Your output should be one number, which is how many lines in the material contain "atom".

══ Data supplied ══

Calculated properties

* C₁₄H₁₃N₃ [P1̄]: r2SCAN+rVV10 ΔH_f -0.01 eV/atom
* RbIO₂Cl₂ [Cmcm]: r2SCAN+rVV10 shifted to the HSE06 gap static index of refraction (electronic only) 1.82, ion-clamped dielectric constant 3.32, refractive index at a wavelength of 589 nm 1.88, optical anisotropy Δn in the long-wavelength limit 0.432, refractive-index anisotropy at 589 nm 0.511, Abbe number 19
* Nb₄ZnC₂As [P6̄m2]: DFT (r2SCAN) V_zz at the As nucleus -3.74 ×10²¹ V/m², η_Q(As) 0.00, As quadrupolar coupling magnitude 28.1 MHz, maximum arsenic nuclear quadrupole resonance (NQR) frequency 14.1 MHz
* Ca₃WN₄ [Pnma]: hybrid DFT (HSE06) calculated band gap E_g 3.48 eV
* Sc3Zr2N4 [R-3m]: DFT (r2SCAN) second-order elastic constant C11 380 GPa, second-order elastic constant C12 93.3 GPa, second-order elastic constant C13 72.6 GPa, second-order elastic constant C33 306 GPa, second-order elastic constant C44 49.2 GPa, second-order elastic constant C14 -12.3 GPa
* Fe(SeO3)2 [P21/c]: r2SCAN+U bulk modulus divided by modulus of rigidity 1.43, speed of longitudinal sound waves 3.75 km/s, transverse sound velocity 2.26 km/s, Debye velocity 2.50 km/s, Debye temperature θ_D 303 K, minimum phonon thermal conductivity 0.76 W m-1 K-1
* NaAg(CO₃)₂ [R3̄]: DFT (r2SCAN) V/N 11.3 Å³ per atom
* YScFe₄ [F4̄3m]: DFT (r2SCAN) Y local moment -0.52 Bohr magnetons, Sc local moment -0.80 Bohr magnetons, Fe local moment 2.54 Bohr magnetons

═══

▸ **Response to this task**: 2